__Task__
Exact reproduction required: the lines below from the line with "Y -8.69 5.243 32.195" to the line with "O -4.675 0.878 42.11", both ends included, and no others.

Start of Given entries

F -11.509 4 6.543
F -7.671 4 6.543
F -3.834 4 6.543
Ca -13.428 2.713 6.723
Ca -9.591 2.713 6.723
Ca -5.753 2.713 6.723
Ca -1.916 2.713 6.723
Ca -11.511 0 8.394
Ca -7.673 0 8.394
Ca -3.836 0 8.394
Ca 0.001 0 8.394
F -13.429 1.349 8.497
F -9.591 1.349 8.497
F -5.754 1.349 8.497
F -1.917 1.349 8.497
F -13.428 4.078 8.499
F -9.591 4.078 8.499
F -5.754 4.078 8.499
F -1.916 4.078 8.499
F -11.511 1.355 10.381
F -7.673 1.355 10.381
F -3.836 1.355 10.381
F 0.001 1.355 10.381
Ca -13.43 2.713 10.417
Ca -9.593 2.713 10.417
Ca -5.755 2.713 10.417
Ca -1.918 2.713 10.417
F -11.511 4.071 10.382
F -7.674 4.071 10.382
F -3.836 4.071 10.382
F 0.001 4.071 10.382
Ca -11.512 0 12.311
Ca -7.675 0 12.311
Ca -3.837 0 12.311
Ca 0 0 12.311
F -13.431 1.357 12.311
F -9.593 1.357 12.311
F -5.756 1.357 12.311
F -1.919 1.357 12.311
F -13.431 4.07 12.311
F -9.593 4.07 12.311
F -5.756 4.07 12.311
F -1.919 4.07 12.311
F -11.512 1.357 14.229
F -7.675 1.357 14.229
F -3.837 1.357 14.229
F 0 1.357 14.229
Ca -13.431 2.713 14.229
Ca -9.593 2.713 14.229
Ca -5.756 2.713 14.229
Ca -1.919 2.713 14.229
F -11.512 4.07 14.229
F -7.675 4.07 14.229
F -3.837 4.07 14.229
F 0 4.07 14.229
Ca -11.512 0 16.148
Ca -7.675 0 16.148
Ca -3.837 0 16.148
Ca 0 0 16.148
F -13.431 1.357 16.148
F -9.593 1.357 16.148
F -5.756 1.357 16.148
F -1.919 1.357 16.148
F -13.431 4.07 16.148
F -9.593 4.07 16.148
F -5.756 4.07 16.148
F -1.919 4.07 16.148
F -11.512 1.357 18.067
F -7.675 1.357 18.067
F -3.837 1.357 18.067
F 0 1.357 18.067
Ca -13.431 2.713 18.067
Ca -9.593 2.713 18.067
Ca -5.756 2.713 18.067
Ca -1.919 2.713 18.067
F -11.512 4.07 18.067
F -7.675 4.07 18.067
F -3.837 4.07 18.067
F 0 4.07 18.067
F -13.414 4.034 19.911
F -5.767 4.105 19.944
Ca -7.687 0.032 20.007
Ca -3.848 0.007 19.98
F -13.437 1.299 19.952
F -9.519 1.404 19.99
F -5.777 1.392 20.04
F -2 1.355 19.993
F -9.625 4.098 20.032
F -1.869 4.065 20.007
Ca -11.508 5.418 19.964
Ca 0 5.399 20.007
F -11.378 1.404 21.764
F -0.134 1.43 21.817
Ca -13.444 2.608 21.782
F -3.843 4.039 21.777
F -7.614 4.071 21.844
Ca -1.95 2.733 21.929
Ca -5.766 2.816 21.893
F -11.708 4.065 21.949
Ca -9.625 2.833 21.977
F -15.059 4.14 21.975
F -7.696 1.399 22.131
F -3.952 1.362 22.072
F -13.445 1.06 23.379
F -1.824 4.369 23.367
F -9.541 4.579 23.396
F -5.594 4.312 23.639
Ca -11.482 0.12 23.687
Ca -0.098 0.224 23.84
Ca -3.648 5.387 23.818
Ca -7.562 5.328 23.896
F -1.976 1.623 24.102
F -10.675 2.178 24.365
F -6.629 1.653 24.844
F -14.907 3.896 25.265
O -11.97 0.004 25.797
O -4.454 0.756 25.842
O -7.237 4 25.843
O -9.138 0.41 25.925
O -15.105 1.118 25.866
O -2.639 4.264 25.919
Y -1.005 2.603 26.52
Y -10.928 1.706 26.562
Y -6.049 2.206 26.922
Y -13.812 5.211 26.868
Mo -8.313 4.712 27.047
Mo -3.599 5.232 27.08
O -9.632 3.54 27.51
O -2.326 0.959 27.731
O -4.603 3.841 27.739
O -7.442 0.661 27.938
O -14.984 3.594 28.013
O -12.522 1.245 28.112
O -4.821 0.98 28.383
O -7.218 3.508 28.392
O -12.268 4.01 28.511
O -15.212 0.741 28.637
O -10.084 0.883 28.565
O -2.062 3.729 28.592
Mo -0.819 4.844 29.377
Mo -11.401 5.289 29.381
Y -13.788 2.386 29.464
Y -3.463 2.12 29.686
Y -8.693 2.498 29.676
Y -6.091 5.037 29.73
O -10.176 4.385 30.342
O -2.028 0.254 30.406
O -12.538 0.49 30.612
O -15.043 4.159 30.588
O -7.51 1.037 30.739
O -4.673 3.603 30.708
O -7.515 3.752 31.144
O -4.691 0.893 31.153
O -15.013 1.502 31.269
O -12.536 3.155 31.265
O -10.164 1.696 31.475
O -2.038 2.948 31.475
Y -6.098 2.327 32.114
Y -3.508 4.831 32.193
Y -8.69 5.243 32.195
Y -13.777 5.04 32.418
Mo -0.802 2.134 32.491
Mo -11.401 2.515 32.486
O -1.974 0.922 33.2
O -10.225 3.72 33.2
O -12.181 1.134 33.352
O -0.023 3.518 33.352
O -7.221 0.904 33.526
O -4.981 3.751 33.526
O -14.897 0.901 33.822
O -12.653 3.749 33.82
O -4.503 1.134 33.992
O -7.702 3.525 33.993
O -9.652 0.925 34.146
O -2.55 3.72 34.144
Mo -8.477 2.136 34.852
Mo -3.726 2.515 34.859
Y -6.102 5.04 34.928
Y -13.774 2.326 35.23
Y -11.183 4.83 35.15
Y -1.017 5.246 35.151
O -2.489 1.694 35.869
O -9.712 2.949 35.871
O -7.342 1.503 36.076
O -4.858 3.153 36.082
O -12.367 0.894 36.207
O -15.182 3.755 36.206
O -15.181 1.042 36.621
O -12.368 3.607 36.621
O -4.861 0.441 36.747
O -7.339 4.215 36.751
O -9.712 0.235 36.958
O -2.49 4.409 36.958
Y -13.772 5.04 37.596
Y -11.183 2.117 37.676
Y -1.015 2.53 37.678
Y -6.102 2.326 37.901
Mo -8.477 4.847 37.973
Mo -3.727 5.228 37.968
O -2.55 1.007 38.683
O -9.649 3.636 38.682
O -7.698 0.805 38.835
O -4.506 3.847 38.834
O -12.656 1.037 39.008
O -14.896 3.618 39.008
O -4.979 1.036 39.302
O -7.223 3.615 39.304
O -0.027 0.811 39.475
O -12.178 3.847 39.475
O -10.225 1.006 39.626
O -1.977 3.638 39.628
Mo -0.802 4.849 40.335
Mo -11.401 5.229 40.341
Y -13.777 2.326 40.41
Y -3.508 2.117 40.633
Y -8.692 2.532 40.634
Y -6.099 5.04 40.712
O -2.037 0.236 41.353
O -10.164 4.407 41.351
O -12.533 0.44 41.564
O -15.017 4.217 41.559
O -7.508 1.042 41.689
O -4.692 3.608 41.689
O -4.675 0.878 42.11
O -7.515 3.74 42.133
O -12.535 3.217 42.219
O -15 1.528 42.331
O -10.164 1.665 42.443
O -2.009 2.978 42.469
Y -6.095 2.275 43.114
Y -3.474 4.809 43.116
Y -8.72 5.233 43.131
Mo -11.375 2.575 43.419
Y -13.759 5.154 43.405
Mo -0.799 2.191 43.528
O -1.928 0.86 44.086
O -10.039 3.569 44.229
O -12.198 1.297 44.306
O -15.256 3.637 44.269
O -7.145 0.597 44.44
O -4.71 3.544 44.431
O -12.479 3.959 44.739
O -14.916 1.062 44.95
O -4.491 0.929 45.076
O -7.275 3.086 45.068
O -2.272 3.402 45.173
O -9.557 0.708 45.393
Y -5.938 4.739 45.783
Mo -3.575 2.3 45.884
Mo -8.183 1.746 45.982
Y -0.996 5.118 45.972
Y -13.755 2.709 46.125
Y -10.808 4.232 46.259
O -2.491 1.28 46.855
O -9.052 2.941 46.961
O -4.554 3.199 47.029
O -7.187 0.812 47.097
O -14.956 4.13 47.065
O -11.973 2.877 47.198

The strained slab of C2/c Y2MoO6(010) alone (16 Mo, 96 O and 32 Y atoms), relaxed in r2SCAN+rVV10:
144
Lattice="0 5.4269 0 -15.3495 0 0 0 0 35.84" pbc="T T F"
O -11.968 0.126 7.178
O -4.582 0.476 7.334
O -14.989 1.366 7.297
O -7.189 3.521 7.264
O -9.061 0.214 7.389
O -2.511 3.996 7.512
Y -10.818 1.512 8.069
Y -13.76 5.4 8.229
Y -1.015 2.383 8.36
Mo -8.196 4.45 8.372
Mo -3.599 5.008 8.478
Y -5.964 2.013 8.555
O -9.566 3.411 8.964
O -2.307 0.699 9.195
O -7.294 0.366 9.289
O -4.52 3.634 9.272
O -14.938 3.76 9.396
O -12.49 1.253 9.603
O -4.741 0.821 9.925
O -7.156 3.297 9.909
O -12.222 4.02 10.015
O -15.27 0.904 10.08
O -10.059 0.852 10.113
O -1.944 3.557 10.263
Mo -0.81 4.887 10.82
Y -13.769 2.431 10.925
Mo -11.391 5.283 10.918
Y -3.487 2.067 11.223
Y -8.732 2.507 11.202
Y -6.113 4.968 11.227
O -2.023 0.249 11.879
O -10.184 4.366 11.891
O -15.013 4.226 12.016
O -12.555 0.504 12.116
O -7.53 1.011 12.205
O -4.684 3.566 12.229
O -4.721 0.861 12.678
O -7.531 3.736 12.66
O -15.023 1.495 12.776
O -12.545 3.148 12.773
O -10.174 1.689 12.983
O -2.047 2.942 12.983
Y -6.107 2.32 13.621
Y -3.517 4.824 13.701
Y -8.699 5.237 13.703
Y -13.786 5.033 13.926
Mo -0.811 2.127 13.998
Mo -11.411 2.508 13.994
O -1.984 0.916 14.708
O -10.234 3.713 14.708
O -12.19 1.127 14.859
O -0.032 3.511 14.86
O -7.231 0.897 15.033
O -4.99 3.744 15.034
O -14.906 0.895 15.33
O -12.662 3.743 15.328
O -4.512 1.127 15.5
O -7.711 3.518 15.501
O -9.661 0.918 15.653
O -2.559 3.713 15.652
Mo -8.486 2.129 16.36
Mo -3.735 2.509 16.366
Y -6.111 5.033 16.435
Y -13.783 2.32 16.738
Y -11.192 4.823 16.658
Y -1.026 5.239 16.659
O -2.498 1.687 17.377
O -9.721 2.942 17.378
O -7.352 1.497 17.584
O -4.867 3.147 17.59
O -12.376 0.888 17.714
O -15.192 3.748 17.714
O -15.191 1.035 18.128
O -12.377 3.601 18.129
O -4.87 0.434 18.255
O -7.348 4.208 18.259
O -9.722 0.228 18.465
O -2.499 4.403 18.465
Y -13.782 5.034 19.104
Y -11.192 2.111 19.183
Y -1.024 2.523 19.185
Y -6.111 2.32 19.408
Mo -8.486 4.841 19.48
Mo -3.736 5.222 19.476
O -2.56 1 20.19
O -9.658 3.629 20.19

End of Given entries

__Task solution__
Y -8.69 5.243 32.195
Y -13.777 5.04 32.418
Mo -0.802 2.134 32.491
Mo -11.401 2.515 32.486
O -1.974 0.922 33.2
O -10.225 3.72 33.2
O -12.181 1.134 33.352
O -0.023 3.518 33.352
O -7.221 0.904 33.526
O -4.981 3.751 33.526
O -14.897 0.901 33.822
O -12.653 3.749 33.82
O -4.503 1.134 33.992
O -7.702 3.525 33.993
O -9.652 0.925 34.146
O -2.55 3.72 34.144
Mo -8.477 2.136 34.852
Mo -3.726 2.515 34.859
Y -6.102 5.04 34.928
Y -13.774 2.326 35.23
Y -11.183 4.83 35.15
Y -1.017 5.246 35.151
O -2.489 1.694 35.869
O -9.712 2.949 35.871
O -7.342 1.503 36.076
O -4.858 3.153 36.082
O -12.367 0.894 36.207
O -15.182 3.755 36.206
O -15.181 1.042 36.621
O -12.368 3.607 36.621
O -4.861 0.441 36.747
O -7.339 4.215 36.751
O -9.712 0.235 36.958
O -2.49 4.409 36.958
Y -13.772 5.04 37.596
Y -11.183 2.117 37.676
Y -1.015 2.53 37.678
Y -6.102 2.326 37.901
Mo -8.477 4.847 37.973
Mo -3.727 5.228 37.968
O -2.55 1.007 38.683
O -9.649 3.636 38.682
O -7.698 0.805 38.835
O -4.506 3.847 38.834
O -12.656 1.037 39.008
O -14.896 3.618 39.008
O -4.979 1.036 39.302
O -7.223 3.615 39.304
O -0.027 0.811 39.475
O -12.178 3.847 39.475
O -10.225 1.006 39.626
O -1.977 3.638 39.628
Mo -0.802 4.849 40.335
Mo -11.401 5.229 40.341
Y -13.777 2.326 40.41
Y -3.508 2.117 40.633
Y -8.692 2.532 40.634
Y -6.099 5.04 40.712
O -2.037 0.236 41.353
O -10.164 4.407 41.351
O -12.533 0.44 41.564
O -15.017 4.217 41.559
O -7.508 1.042 41.689
O -4.692 3.608 41.689
O -4.675 0.878 42.11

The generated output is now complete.